**Description of the task**
Repeat the stretch of entries below from the line with "Mg 0 2.298 16.481" through the line with "Mg 0 2.286 21.544". Include both ends and add nothing.

**Dataset entries**
Relaxed surfaces of LiMg6Ni (I4/mmm)

Miller indices refer to the conventional cell with roughly a = 4.6 Å, c = 14.3 Å. A slab's termination, or an adsorbate's site, needn't be the most stable one. Unless it was free, the lattice is the bulk crystal's, which may come from another functional.

A (001) slab with Li4Mg2 beyond the crystal's formula (Li5Mg8Ni), relaxed in r2SCAN:
14
Lattice="4.5952 0 0 0 4.5952 0 0 0 25.6737" pbc="T T F"
Li 2.298 0 7.217
Li 0 2.298 7.217
Mg 0 0 9.233
Mg 2.298 2.298 9.152
Mg 2.298 0 11.329
Mg 0 2.298 11.329
Ni 0 0 12.837
Li 2.298 2.298 12.837
Mg 2.298 0 14.344
Mg 0 2.298 14.344
Mg 0 0 16.441
Mg 2.298 2.298 16.522
Li 2.298 0 18.456
Li 0 2.298 18.456

A (001) slab with Li4Mg6 beyond the crystal's formula (Li5Mg12Ni), relaxed in r2SCAN:
18
Lattice="4.5952 0 0 0 4.5952 0 0 0 28.6581" pbc="T T F"
Li 0 0 6.613
Li 2.298 2.298 6.648
Mg 2.298 0 8.591
Mg 0 2.298 8.591
Mg 2.298 2.298 10.699
Mg 0 0 10.759
Mg 2.298 0 12.84
Mg 0 2.298 12.84
Ni 0 0 14.329
Li 2.298 2.298 14.329
Mg 2.298 0 15.818
Mg 0 2.298 15.818
Mg 0 0 17.9
Mg 2.298 2.298 17.959
Mg 2.298 0 20.067
Mg 0 2.298 20.067
Li 0 0 22.045
Li 2.298 2.298 22.01

A (001) slab with Li6Mg6 beyond the crystal's formula (Li8Mg18Ni2), relaxed in r2SCAN:
28
Lattice="6.4986 0 0 0 6.4986 0 0 0 25.6737" pbc="T T F"
Li 1.625 1.625 7.192
Li 4.874 1.625 7.184
Mg 1.625 4.874 7.2
Li 4.874 4.874 7.192
Mg 3.264 0.015 9.176
Mg 6.483 3.234 9.176
Mg 6.488 0.01 9.256
Mg 3.259 3.239 9.256
Mg 1.625 1.625 11.34
Mg 1.625 4.874 11.319
Mg 4.874 4.874 11.34
Mg 4.874 1.625 11.358
Ni 0 0 12.837
Li 3.249 0 12.837
Li 0 3.249 12.837
Ni 3.249 3.249 12.837
Mg 1.625 1.625 14.334
Mg 1.625 4.874 14.315
Mg 4.874 4.874 14.334
Mg 4.874 1.625 14.355
Mg 3.239 3.259 16.418
Mg 0.01 6.488 16.418
Mg 0.015 3.264 16.498
Mg 3.234 6.483 16.498
Li 1.625 1.625 18.481
Mg 4.874 1.625 18.473
Li 1.625 4.874 18.49
Li 4.874 4.874 18.481

A (001) slab with Li7Mg4Ni beyond the crystal's formula (Li10Mg22Ni4), relaxed in r2SCAN:
36
Lattice="6.4986 0 0 0 6.4986 0 0 0 28.7871" pbc="T T F"
Li 0 0 7.147
Mg 3.249 3.249 7.221
Li 3.249 0 7.311
Li 0 3.249 7.319
Mg 1.614 1.614 9.284
Mg 4.885 1.614 9.284
Mg 1.614 4.885 9.284
Mg 4.885 4.885 9.284
Li 0 0 10.833
Ni 0 3.249 10.842
Li 3.249 3.249 10.809
Ni 3.249 0 10.853
Mg 1.626 1.626 12.3
Mg 4.873 1.626 12.3
Mg 1.626 4.872 12.3
Mg 4.873 4.872 12.3
Mg 3.249 0 14.334
Mg 0 3.249 14.33
Mg 0 0 14.453
Mg 3.249 3.249 14.457
Mg 1.623 1.626 16.487
Mg 4.875 1.626 16.487
Mg 1.623 4.872 16.487
Mg 4.875 4.872 16.487
Ni 0 0 17.935
Ni 3.249 3.249 17.945
Li 3.249 0 17.954
Li 0 3.249 17.978
Mg 1.636 1.614 19.503
Mg 4.863 1.614 19.503
Mg 1.636 4.885 19.503
Mg 4.863 4.885 19.503
Li 0 0 21.476
Li 3.249 3.249 21.468
Li 3.249 0 21.64
Mg 0 3.249 21.566

A (001) slab with Li2 beyond the crystal's formula (Li4Mg12Ni2), relaxed in r2SCAN:
18
Lattice="4.5952 0 0 0 4.5952 0 0 0 28.7871" pbc="T T F"
Mg 0 0 7.207
Li 2.298 2.298 7.285
Mg 2.298 0 9.292
Mg 0 2.298 9.292
Li 0 0 10.822
Ni 2.298 2.298 10.839
Mg 2.298 0 12.306
Mg 0 2.298 12.306
Mg 2.298 2.298 14.336
Mg 0 0 14.451
Mg 2.298 0 16.481
Mg 0 2.298 16.481
Ni 0 0 17.948
Li 2.298 2.298 17.965
Mg 2.298 0 19.495
Mg 0 2.298 19.495
Li 0 0 21.502
Mg 2.298 2.298 21.58

A (001) slab with Li4Mg8 beyond the crystal's formula (Li6Mg20Ni2), relaxed in r2SCAN:
28
Lattice="4.5952 0 0 0 9.1904 0 0 0 25.6737" pbc="T T F"
Li 0 2.445 7.107
Li 2.298 9.066 7.112
Mg 2.298 4.631 7.18
Mg 0 6.79 7.191
Mg 2.298 2.268 9.123
Mg 0 0.013 9.177
Mg 2.298 6.902 9.249
Mg 0 4.568 9.331
Mg 2.298 0.006 11.323
Mg 0 2.264 11.331
Mg 2.298 4.58 11.347
Mg 0 6.919 11.337
Li 2.298 2.298 12.837
Ni 0 4.582 12.812
Li 2.298 6.893 12.837
Ni 0 0.014 12.862
Mg 2.298 0.015 14.326
Mg 0 2.332 14.343
Mg 0 6.867 14.337
Mg 2.298 4.589 14.35
Mg 0 0.027 16.343
Mg 2.298 6.884 16.425
Mg 0 4.582 16.497
Mg 2.298 2.327 16.551
Mg 0 6.995 18.483
Mg 2.298 9.154 18.494
Li 0 2.15 18.567
Li 2.298 4.72 18.561

A (001) slab with Li2Mg8 beyond the crystal's formula (Li3Mg14Ni), relaxed in r2SCAN:
18
Lattice="4.5952 0 0 0 4.5952 0 0 0 28.6581" pbc="T T F"
Li 0 0 6.462
Mg 2.298 2.298 6.518
Mg 2.298 0 8.575
Mg 0 2.298 8.575
Mg 0 0 10.742
Mg 2.298 2.298 10.672
Mg 2.298 0 12.837
Mg 0 2.298 12.837
Ni 0 0 14.329
Li 2.298 2.298 14.329
Mg 2.298 0 15.821
Mg 0 2.298 15.821
Mg 0 0 17.916
Mg 2.298 2.298 17.987
Mg 2.298 0 20.084
Mg 0 2.298 20.084
Mg 2.298 2.298 22.14
Li 0 0 22.196

A (001) slab with Li2Mg18 beyond the crystal's formula (Li4Mg30Ni2), relaxed in r2SCAN:
36
Lattice="4.5952 0 0 0 9.1904 0 0 0 31.6425" pbc="T T F"
Li 0 4.594 7.915
Mg 0 0.002 8.005
Mg 2.298 2.216 7.995
Mg 2.298 6.978 7.998
Mg 2.298 4.597 10.013
Mg 0 2.309 10.099
Mg 0 6.886 10.1
Mg 2.298 0.002 10.173
Mg 2.298 2.323 12.183
Mg 0 4.597 12.215
Mg 2.298 6.871 12.184
Mg 0 0.002 12.275
Mg 2.298 0.002 14.317
Mg 0 2.319 14.331
Mg 2.298 4.596 14.342
Mg 0 6.874 14.331
Ni 0 0 15.778
Li 2.298 2.298 15.821
Li 2.298 6.893 15.821
Ni 0 4.595 15.865
Mg 2.298 -0.001 17.301
Mg 0 2.276 17.312
Mg 2.298 4.593 17.325
Mg 0 6.912 17.311
Mg 0 4.593 19.368
Mg 0 9.188 19.428
Mg 2.298 2.272 19.46
Mg 2.298 6.915 19.459
Mg 0 2.286 21.544
Mg 2.298 4.593 21.47
Mg 0 6.9 21.542
Mg 2.298 9.188 21.63
Mg 2.298 2.379 23.647
Mg 0 4.593 23.638
Mg 2.298 6.807 23.645
Li 0 0.001 23.728

A (001) slab with Li2Mg2 beyond the crystal's formula (Li6Mg26Ni4), relaxed in r2SCAN:
36
Lattice="4.5952 0 0 0 9.1904 0 0 0 28.7871" pbc="T T F"
Li 2.298 2.301 7.215
Mg 0 4.676 7.221
Mg 0 9.112 7.225
Mg 2.298 6.89 7.371
Mg 2.298 0.06 9.309
Mg 0 2.297 9.258
Mg 2.298 4.535 9.312
Mg 0 6.895 9.368
Li 0 0.011 10.82
Li 0 4.586 10.808
Ni 2.298 6.89 10.799
Ni 2.298 2.3 10.869
Mg 0 2.304 12.297
Mg 2.298 4.613 12.315
Mg 0 6.887 12.331
Mg 2.298 9.171 12.309
Mg 2.298 2.299 14.307
Mg 0 0.002 14.437
Mg 2.298 6.891 14.35
Mg 0 4.594 14.48
Mg 2.298 0.006 16.457
Mg 0 2.279 16.472
Mg 2.298 4.588 16.49
Mg 0 6.912 16.479
Ni 0 4.593 17.918
Ni 0 0.003 17.988
Li 2.298 2.307 17.979
Li 2.298 6.882 17.967
Mg 2.298 9.188 19.419
Mg 0 2.358 19.476
Mg 2.298 4.596 19.529
Mg 0 6.833 19.478
Mg 0 0.002 21.416
Mg 2.298 2.217 21.567
Li 0 4.592 21.572
Mg 2.298 6.971 21.562

A (001) slab with Li2Mg10 beyond the crystal's formula (Li4Mg22Ni2), relaxed in r2SCAN:
28
Lattice="4.5952 0 0 0 9.1904 0 0 0 25.6737" pbc="T T F"
Li 2.298 0 7.068
Mg 0 2.419 7.144
Mg 2.298 4.595 7.147
Mg 0 6.772 7.144
Mg 0 0 9.154
Mg 2.298 2.288 9.201
Mg 2.298 6.903 9.201
Mg 0 4.595 9.349
Mg 2.298 0 11.313
Mg 0 2.26 11.332
Mg 0 6.93 11.332
Mg 2.298 4.595 11.357
Li 2.298 2.298 12.837
Ni 0 4.595 12.807
Li 2.298 6.893 12.837
Ni 0 0 12.867
Mg 2.298 0 14.317
Mg 0 2.335 14.341
Mg 0 6.855 14.341
Mg 2.298 4.595 14.361
Mg 0 0 16.325
Mg 2.298 2.307 16.473
Mg 0 4.595 16.519
Mg 2.298 6.883 16.473
Mg 2.298 0 18.527
Mg 0 2.177 18.53
Mg 0 7.014 18.53
Li 2.298 4.595 18.605

A (001) slab with Li5Mg4Ni beyond the crystal's formula (Li6Mg10Ni2), relaxed in r2SCAN:
18
Lattice="4.5952 0 0 0 4.5952 0 0 0 28.7871" pbc="T T F"
Li 0 0 7.132
Li 2.298 2.298 7.326
Mg 2.298 0 9.247
Mg 0 2.298 9.247
Li 0 0 10.793
Ni 2.298 2.298 10.822
Mg 2.298 0 12.273
Mg 0 2.298 12.273
Mg 2.298 2.298 14.325
Mg 0 0 14.462
Mg 2.298 0 16.514
Mg 0 2.298 16.514
Ni 0 0 17.965
Li 2.298 2.298 17.994
Mg 2.298 0 19.54
Mg 0 2.298 19.54
Li 0 0 21.461
Li 2.298 2.298 21.655

A (001) slab (LiMg6Ni), relaxed in RPBE with the first 4 atoms held:
8
Lattice="4.6649 0 0 0 4.6649 0 0 0 19.5648" pbc="T T F"
Mg 2.332 0 5.926
Mg 0 2.332 5.926
Li 0 0 7.44
Ni 2.332 2.332 7.44
Mg 2.332 0 8.993
Mg 0 2.332 8.993
Mg 0 0 11.117
Mg 2.332 2.332 11.081

A (001) slab with H added as an adsorbate (HLi2Mg12Ni2), relaxed in RPBE with the first 8 atoms held:
17
Lattice="4.6649 4.6649 0 -4.6649 4.6649 0 0 0 19.5648" pbc="T T F"
Mg 0 0 5.967
Mg -2.332 2.332 6.016
Mg 2.332 2.332 6.016
Mg 0 4.665 5.967
Mg 0 2.332 8.094
Mg -2.332 4.665 8.094
Mg 2.332 4.665 8.094
Mg 0 6.997 8.094
Li 0 4.665 9.629
Li 0 0 9.68
Ni -2.332 2.332 9.662
Ni 2.332 2.332 9.662
Mg 0 2.323 11.133
Mg -2.342 4.665 11.133
Mg 2.342 4.665 11.133
Mg 0 7.007 11.133
H 0 0 11.573

A (001) slab with OH added as an adsorbate (HLi2Mg12Ni2O), relaxed in RPBE with the first 8 atoms held:
18
Lattice="4.6649 4.6649 0 -4.6649 4.6649 0 0 0 19.5648" pbc="T T F"
Mg 0 2.332 5.926
Mg -2.332 4.665 5.926
Mg 2.332 4.665 5.926
Mg 0 6.997 5.926
Li 0 0 7.44
Ni -2.332 2.332 7.44
Ni 2.332 2.332 7.44
Li 0 4.665 7.44
Mg 0.028 2.316 8.992
Mg 2.352 4.604 9.043
Mg -2.346 4.688 8.986
Mg -0.059 7.016 9.047
Mg 0.006 4.666 11.048
Mg 2.335 6.994 10.961
Mg 0.026 0.044 11.325
Mg 2.244 2.268 11.356
O 1.123 1.15 12.615
H -3.113 5.381 13.369

A (001) slab with OH added as an adsorbate (HLi2Mg12Ni2O), relaxed in RPBE with the first 8 atoms held:
18
Lattice="4.6649 4.6649 0 -4.6649 4.6649 0 0 0 19.5648" pbc="T T F"
Mg 0 0 5.967
Mg -2.332 2.332 6.016
Mg 2.332 2.332 6.016
Mg 0 4.665 5.967
Mg 0 2.332 8.094
Mg -2.332 4.665 8.094
Mg 2.332 4.665 8.094
Mg 0 6.997 8.094
Ni 2.287 2.287 9.614
Li 0.083 4.748 9.587
Li 0.007 0.007 9.747
Ni 2.321 6.985 9.689
Mg 0.017 2.466 11.084
Mg -2.199 4.681 11.085
Mg 2.327 4.666 11.211
Mg 0.002 6.993 11.211
O 4.14 4.141 12.011
H 4.525 4.527 12.817

A (001) slab with OH added as an adsorbate (HLi2Mg12Ni2O), relaxed in RPBE with the first 8 atoms held:
18
Lattice="4.6649 4.6649 0 -4.6649 4.6649 0 0 0 19.5648" pbc="T T F"
Mg 0 0 5.967
Mg -2.332 2.332 6.016
Mg 2.332 2.332 6.016
Mg 0 4.665 5.967
Mg 0 2.332 8.094
Mg -2.332 4.665 8.094
Mg 2.332 4.665 8.094
Mg 0 6.997 8.094
Li -0.059 4.665 9.636
Li 4.635 4.665 9.629
Ni -2.3 2.317 9.67
Ni -2.3 7.013 9.67
Mg 0.018 2.267 11.142
Mg 2.224 4.665 11.105
Mg 0.018 7.062 11.142
Mg -2.326 4.665 11.173
O -4.319 4.665 11.887
H -4.526 4.665 12.841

**Task answer**
Mg 0 2.298 16.481
Ni 0 0 17.948
Li 2.298 2.298 17.965
Mg 2.298 0 19.495
Mg 0 2.298 19.495
Li 0 0 21.502
Mg 2.298 2.298 21.58

A (001) slab with Li4Mg8 beyond the crystal's formula (Li6Mg20Ni2), relaxed in r2SCAN:
28
Lattice="4.5952 0 0 0 9.1904 0 0 0 25.6737" pbc="T T F"
Li 0 2.445 7.107
Li 2.298 9.066 7.112
Mg 2.298 4.631 7.18
Mg 0 6.79 7.191
Mg 2.298 2.268 9.123
Mg 0 0.013 9.177
Mg 2.298 6.902 9.249
Mg 0 4.568 9.331
Mg 2.298 0.006 11.323
Mg 0 2.264 11.331
Mg 2.298 4.58 11.347
Mg 0 6.919 11.337
Li 2.298 2.298 12.837
Ni 0 4.582 12.812
Li 2.298 6.893 12.837
Ni 0 0.014 12.862
Mg 2.298 0.015 14.326
Mg 0 2.332 14.343
Mg 0 6.867 14.337
Mg 2.298 4.589 14.35
Mg 0 0.027 16.343
Mg 2.298 6.884 16.425
Mg 0 4.582 16.497
Mg 2.298 2.327 16.551
Mg 0 6.995 18.483
Mg 2.298 9.154 18.494
Li 0 2.15 18.567
Li 2.298 4.72 18.561

A (001) slab with Li2Mg8 beyond the crystal's formula (Li3Mg14Ni), relaxed in r2SCAN:
18
Lattice="4.5952 0 0 0 4.5952 0 0 0 28.6581" pbc="T T F"
Li 0 0 6.462
Mg 2.298 2.298 6.518
Mg 2.298 0 8.575
Mg 0 2.298 8.575
Mg 0 0 10.742
Mg 2.298 2.298 10.672
Mg 2.298 0 12.837
Mg 0 2.298 12.837
Ni 0 0 14.329
Li 2.298 2.298 14.329
Mg 2.298 0 15.821
Mg 0 2.298 15.821
Mg 0 0 17.916
Mg 2.298 2.298 17.987
Mg 2.298 0 20.084
Mg 0 2.298 20.084
Mg 2.298 2.298 22.14
Li 0 0 22.196

A (001) slab with Li2Mg18 beyond the crystal's formula (Li4Mg30Ni2), relaxed in r2SCAN:
36
Lattice="4.5952 0 0 0 9.1904 0 0 0 31.6425" pbc="T T F"
Li 0 4.594 7.915
Mg 0 0.002 8.005
Mg 2.298 2.216 7.995
Mg 2.298 6.978 7.998
Mg 2.298 4.597 10.013
Mg 0 2.309 10.099
Mg 0 6.886 10.1
Mg 2.298 0.002 10.173
Mg 2.298 2.323 12.183
Mg 0 4.597 12.215
Mg 2.298 6.871 12.184
Mg 0 0.002 12.275
Mg 2.298 0.002 14.317
Mg 0 2.319 14.331
Mg 2.298 4.596 14.342
Mg 0 6.874 14.331
Ni 0 0 15.778
Li 2.298 2.298 15.821
Li 2.298 6.893 15.821
Ni 0 4.595 15.865
Mg 2.298 -0.001 17.301
Mg 0 2.276 17.312
Mg 2.298 4.593 17.325
Mg 0 6.912 17.311
Mg 0 4.593 19.368
Mg 0 9.188 19.428
Mg 2.298 2.272 19.46
Mg 2.298 6.915 19.459
Mg 0 2.286 21.544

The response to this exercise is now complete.